• **ACTION ITEM**
Exactly and without additions, transcribe the line that contains "B20 RuGe & P213" and every line after it in the data.
-------- SOURCE RECORDS
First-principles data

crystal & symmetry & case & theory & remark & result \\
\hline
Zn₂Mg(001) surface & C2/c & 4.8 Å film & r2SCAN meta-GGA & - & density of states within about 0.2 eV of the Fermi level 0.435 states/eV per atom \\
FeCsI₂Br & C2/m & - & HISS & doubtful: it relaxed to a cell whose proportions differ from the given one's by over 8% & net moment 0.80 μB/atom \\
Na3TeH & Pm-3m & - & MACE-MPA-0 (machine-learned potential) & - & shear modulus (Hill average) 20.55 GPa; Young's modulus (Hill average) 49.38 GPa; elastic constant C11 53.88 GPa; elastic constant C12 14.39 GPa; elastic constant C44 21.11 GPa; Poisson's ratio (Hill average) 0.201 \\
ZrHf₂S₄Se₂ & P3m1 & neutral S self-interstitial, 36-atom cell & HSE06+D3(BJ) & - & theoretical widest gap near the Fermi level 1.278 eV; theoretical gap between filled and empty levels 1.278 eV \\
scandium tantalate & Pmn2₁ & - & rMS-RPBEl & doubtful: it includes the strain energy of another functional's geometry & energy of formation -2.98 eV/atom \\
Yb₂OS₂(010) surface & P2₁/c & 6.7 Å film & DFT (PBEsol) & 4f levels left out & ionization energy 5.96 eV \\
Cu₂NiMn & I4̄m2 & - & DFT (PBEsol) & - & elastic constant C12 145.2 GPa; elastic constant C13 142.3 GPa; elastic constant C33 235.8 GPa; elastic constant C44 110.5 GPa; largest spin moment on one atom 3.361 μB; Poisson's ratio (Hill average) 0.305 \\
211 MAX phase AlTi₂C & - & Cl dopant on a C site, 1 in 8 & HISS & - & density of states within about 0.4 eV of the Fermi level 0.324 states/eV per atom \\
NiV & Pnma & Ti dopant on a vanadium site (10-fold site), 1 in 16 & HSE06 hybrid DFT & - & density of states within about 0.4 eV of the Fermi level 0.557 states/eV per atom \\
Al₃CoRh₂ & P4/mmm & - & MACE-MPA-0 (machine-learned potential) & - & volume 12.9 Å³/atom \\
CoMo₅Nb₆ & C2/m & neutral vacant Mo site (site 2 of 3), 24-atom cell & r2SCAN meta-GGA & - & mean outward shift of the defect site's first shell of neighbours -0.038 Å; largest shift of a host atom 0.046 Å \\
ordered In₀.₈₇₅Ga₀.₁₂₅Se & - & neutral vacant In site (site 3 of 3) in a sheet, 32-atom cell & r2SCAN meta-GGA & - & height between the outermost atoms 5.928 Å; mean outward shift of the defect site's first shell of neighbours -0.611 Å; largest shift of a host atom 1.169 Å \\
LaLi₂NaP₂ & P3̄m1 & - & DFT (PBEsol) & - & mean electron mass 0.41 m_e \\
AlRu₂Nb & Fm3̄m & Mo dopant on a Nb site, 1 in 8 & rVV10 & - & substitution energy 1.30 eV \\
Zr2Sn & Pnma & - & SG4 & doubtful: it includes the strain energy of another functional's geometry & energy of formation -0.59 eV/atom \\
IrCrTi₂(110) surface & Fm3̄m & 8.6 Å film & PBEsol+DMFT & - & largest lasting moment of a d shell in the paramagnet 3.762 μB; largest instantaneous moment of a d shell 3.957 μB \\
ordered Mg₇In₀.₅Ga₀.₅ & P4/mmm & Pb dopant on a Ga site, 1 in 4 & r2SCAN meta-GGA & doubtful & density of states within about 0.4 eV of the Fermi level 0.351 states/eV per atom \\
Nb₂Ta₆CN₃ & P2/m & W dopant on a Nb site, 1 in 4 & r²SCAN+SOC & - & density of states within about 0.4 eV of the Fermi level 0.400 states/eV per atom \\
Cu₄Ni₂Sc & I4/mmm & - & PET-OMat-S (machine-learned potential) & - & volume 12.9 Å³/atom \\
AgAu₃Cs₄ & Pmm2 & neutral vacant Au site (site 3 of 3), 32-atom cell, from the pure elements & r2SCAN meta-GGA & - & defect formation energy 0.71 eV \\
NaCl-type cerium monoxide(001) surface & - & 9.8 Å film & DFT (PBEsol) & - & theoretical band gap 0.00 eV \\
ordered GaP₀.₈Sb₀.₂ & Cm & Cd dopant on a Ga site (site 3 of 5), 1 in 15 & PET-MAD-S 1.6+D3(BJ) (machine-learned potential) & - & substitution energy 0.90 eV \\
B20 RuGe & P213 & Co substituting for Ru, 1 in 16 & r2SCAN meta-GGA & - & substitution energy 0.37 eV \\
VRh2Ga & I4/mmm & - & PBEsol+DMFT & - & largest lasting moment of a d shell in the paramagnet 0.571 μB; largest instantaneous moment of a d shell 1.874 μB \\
----------------
• **PROBLEM SOLUTION**
B20 RuGe & P213 & Co substituting for Ru, 1 in 16 & r2SCAN meta-GGA & - & substitution energy 0.37 eV \\
VRh2Ga & I4/mmm & - & PBEsol+DMFT & - & largest lasting moment of a d shell in the paramagnet 0.571 μB; largest instantaneous moment of a d shell 1.874 μB \\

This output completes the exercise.